- [TASK PROMPT]:
Give again, word for word, every line in the entries below from the line with "# Predictions of" up to and including the line with "K2BaAl3Si3 (P6_3/mcm, no.", and no other line.

- [Stored data]:
○ ○ ○ ○

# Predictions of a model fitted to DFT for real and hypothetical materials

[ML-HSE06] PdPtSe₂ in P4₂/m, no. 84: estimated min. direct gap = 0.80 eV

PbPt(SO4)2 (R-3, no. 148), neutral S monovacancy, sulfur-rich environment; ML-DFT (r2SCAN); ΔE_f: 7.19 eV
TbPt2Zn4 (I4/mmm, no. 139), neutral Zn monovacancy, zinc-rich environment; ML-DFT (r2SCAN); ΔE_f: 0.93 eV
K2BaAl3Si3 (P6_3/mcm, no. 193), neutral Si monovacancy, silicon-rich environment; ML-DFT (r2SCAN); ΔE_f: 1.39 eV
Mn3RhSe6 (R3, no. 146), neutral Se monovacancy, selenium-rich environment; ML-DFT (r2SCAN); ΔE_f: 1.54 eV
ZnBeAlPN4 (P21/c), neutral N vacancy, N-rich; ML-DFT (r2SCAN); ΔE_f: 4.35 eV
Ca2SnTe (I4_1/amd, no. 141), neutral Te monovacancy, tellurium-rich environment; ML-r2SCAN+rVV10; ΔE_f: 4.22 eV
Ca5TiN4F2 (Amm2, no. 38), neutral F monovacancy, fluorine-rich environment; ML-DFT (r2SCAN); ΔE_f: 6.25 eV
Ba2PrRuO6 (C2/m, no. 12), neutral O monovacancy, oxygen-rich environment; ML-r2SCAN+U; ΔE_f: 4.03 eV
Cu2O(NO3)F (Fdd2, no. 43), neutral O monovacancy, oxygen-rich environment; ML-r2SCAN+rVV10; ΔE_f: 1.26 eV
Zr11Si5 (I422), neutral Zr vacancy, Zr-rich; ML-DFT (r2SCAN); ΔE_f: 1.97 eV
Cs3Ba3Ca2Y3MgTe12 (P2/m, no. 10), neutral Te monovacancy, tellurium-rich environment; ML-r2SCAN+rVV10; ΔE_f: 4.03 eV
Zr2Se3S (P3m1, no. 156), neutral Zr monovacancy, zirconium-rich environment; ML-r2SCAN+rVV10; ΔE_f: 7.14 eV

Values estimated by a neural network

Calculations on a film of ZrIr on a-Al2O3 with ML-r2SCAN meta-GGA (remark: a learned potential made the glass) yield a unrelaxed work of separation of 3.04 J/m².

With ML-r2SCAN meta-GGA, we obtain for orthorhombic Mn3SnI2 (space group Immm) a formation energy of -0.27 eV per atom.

○ ○ ○ ○

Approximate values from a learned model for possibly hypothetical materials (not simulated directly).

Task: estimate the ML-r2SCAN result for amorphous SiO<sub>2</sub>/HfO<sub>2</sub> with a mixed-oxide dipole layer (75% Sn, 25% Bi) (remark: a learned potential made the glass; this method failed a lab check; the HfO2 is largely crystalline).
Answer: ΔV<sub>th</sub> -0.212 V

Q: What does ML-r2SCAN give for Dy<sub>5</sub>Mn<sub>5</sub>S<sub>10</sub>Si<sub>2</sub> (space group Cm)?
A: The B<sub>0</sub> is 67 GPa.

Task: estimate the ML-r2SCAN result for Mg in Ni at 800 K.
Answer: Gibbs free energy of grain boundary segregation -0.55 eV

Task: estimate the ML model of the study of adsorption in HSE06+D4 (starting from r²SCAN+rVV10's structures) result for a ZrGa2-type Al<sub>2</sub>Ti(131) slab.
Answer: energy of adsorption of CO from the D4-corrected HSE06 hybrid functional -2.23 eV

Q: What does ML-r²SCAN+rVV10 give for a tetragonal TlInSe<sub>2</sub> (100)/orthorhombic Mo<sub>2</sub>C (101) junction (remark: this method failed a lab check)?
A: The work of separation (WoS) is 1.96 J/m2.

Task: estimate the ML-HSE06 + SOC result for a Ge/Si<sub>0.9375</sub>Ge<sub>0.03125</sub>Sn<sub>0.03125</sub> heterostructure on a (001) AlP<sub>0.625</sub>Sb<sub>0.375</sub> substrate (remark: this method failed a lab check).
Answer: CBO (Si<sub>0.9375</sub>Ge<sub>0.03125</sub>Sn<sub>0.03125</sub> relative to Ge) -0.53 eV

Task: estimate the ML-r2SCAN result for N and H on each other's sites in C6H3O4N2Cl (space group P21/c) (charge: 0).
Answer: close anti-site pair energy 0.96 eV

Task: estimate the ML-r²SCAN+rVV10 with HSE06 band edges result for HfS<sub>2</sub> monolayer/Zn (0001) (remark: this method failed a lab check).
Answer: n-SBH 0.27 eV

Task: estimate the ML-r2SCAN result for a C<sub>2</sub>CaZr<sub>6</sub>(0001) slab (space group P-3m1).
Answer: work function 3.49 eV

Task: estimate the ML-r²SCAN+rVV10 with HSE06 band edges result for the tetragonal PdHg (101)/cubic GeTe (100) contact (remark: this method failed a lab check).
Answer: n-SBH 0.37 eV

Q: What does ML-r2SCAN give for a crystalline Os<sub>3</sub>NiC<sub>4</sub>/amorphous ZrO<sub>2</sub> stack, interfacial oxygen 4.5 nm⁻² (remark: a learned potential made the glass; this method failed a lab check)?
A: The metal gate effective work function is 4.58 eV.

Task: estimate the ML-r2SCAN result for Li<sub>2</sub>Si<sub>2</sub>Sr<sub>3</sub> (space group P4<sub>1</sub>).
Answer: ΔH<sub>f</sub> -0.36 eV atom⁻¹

○ ○ ○ ○

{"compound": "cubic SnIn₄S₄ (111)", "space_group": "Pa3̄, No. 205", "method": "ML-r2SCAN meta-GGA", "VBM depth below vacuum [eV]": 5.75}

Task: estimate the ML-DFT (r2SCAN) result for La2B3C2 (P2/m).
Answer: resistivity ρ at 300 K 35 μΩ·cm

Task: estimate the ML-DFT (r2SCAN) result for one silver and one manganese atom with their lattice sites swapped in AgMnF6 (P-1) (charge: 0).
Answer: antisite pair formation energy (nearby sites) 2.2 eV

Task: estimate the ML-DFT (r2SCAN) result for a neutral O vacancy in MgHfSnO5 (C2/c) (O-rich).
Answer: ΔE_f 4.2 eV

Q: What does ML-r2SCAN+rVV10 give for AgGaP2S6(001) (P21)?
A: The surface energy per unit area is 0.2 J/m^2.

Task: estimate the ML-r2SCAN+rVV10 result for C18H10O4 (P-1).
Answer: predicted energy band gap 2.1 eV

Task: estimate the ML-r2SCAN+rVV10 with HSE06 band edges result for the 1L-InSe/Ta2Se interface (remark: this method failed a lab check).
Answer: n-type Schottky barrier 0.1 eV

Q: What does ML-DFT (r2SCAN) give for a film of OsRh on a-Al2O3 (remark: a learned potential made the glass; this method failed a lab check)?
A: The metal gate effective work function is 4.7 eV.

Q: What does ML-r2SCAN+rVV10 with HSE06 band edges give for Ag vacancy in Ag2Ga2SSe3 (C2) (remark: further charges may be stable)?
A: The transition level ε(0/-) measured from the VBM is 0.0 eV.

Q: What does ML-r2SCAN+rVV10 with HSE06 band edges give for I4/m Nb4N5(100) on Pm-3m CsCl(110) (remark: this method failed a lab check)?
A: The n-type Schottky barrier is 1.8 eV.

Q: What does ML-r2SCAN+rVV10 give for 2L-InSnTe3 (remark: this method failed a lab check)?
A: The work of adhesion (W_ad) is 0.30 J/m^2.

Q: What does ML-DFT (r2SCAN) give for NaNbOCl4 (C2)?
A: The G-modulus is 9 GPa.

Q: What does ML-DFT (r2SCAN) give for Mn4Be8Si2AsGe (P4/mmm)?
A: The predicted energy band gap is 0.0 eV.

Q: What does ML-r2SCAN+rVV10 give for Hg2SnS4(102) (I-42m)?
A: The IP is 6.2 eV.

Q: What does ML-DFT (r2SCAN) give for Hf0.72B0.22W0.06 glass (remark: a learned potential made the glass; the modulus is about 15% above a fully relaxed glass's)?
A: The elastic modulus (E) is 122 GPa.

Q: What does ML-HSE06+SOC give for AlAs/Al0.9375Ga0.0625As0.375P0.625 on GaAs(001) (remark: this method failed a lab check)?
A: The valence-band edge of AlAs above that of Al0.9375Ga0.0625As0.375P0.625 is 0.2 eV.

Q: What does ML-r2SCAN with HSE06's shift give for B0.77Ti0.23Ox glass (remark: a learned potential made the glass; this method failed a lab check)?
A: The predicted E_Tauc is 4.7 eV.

○ ○ ○ ○

- [COMPLETED TASK]:
# Predictions of a model fitted to DFT for real and hypothetical materials

[ML-HSE06] PdPtSe₂ in P4₂/m, no. 84: estimated min. direct gap = 0.80 eV

PbPt(SO4)2 (R-3, no. 148), neutral S monovacancy, sulfur-rich environment; ML-DFT (r2SCAN); ΔE_f: 7.19 eV
TbPt2Zn4 (I4/mmm, no. 139), neutral Zn monovacancy, zinc-rich environment; ML-DFT (r2SCAN); ΔE_f: 0.93 eV
K2BaAl3Si3 (P6_3/mcm, no. 193), neutral Si monovacancy, silicon-rich environment; ML-DFT (r2SCAN); ΔE_f: 1.39 eV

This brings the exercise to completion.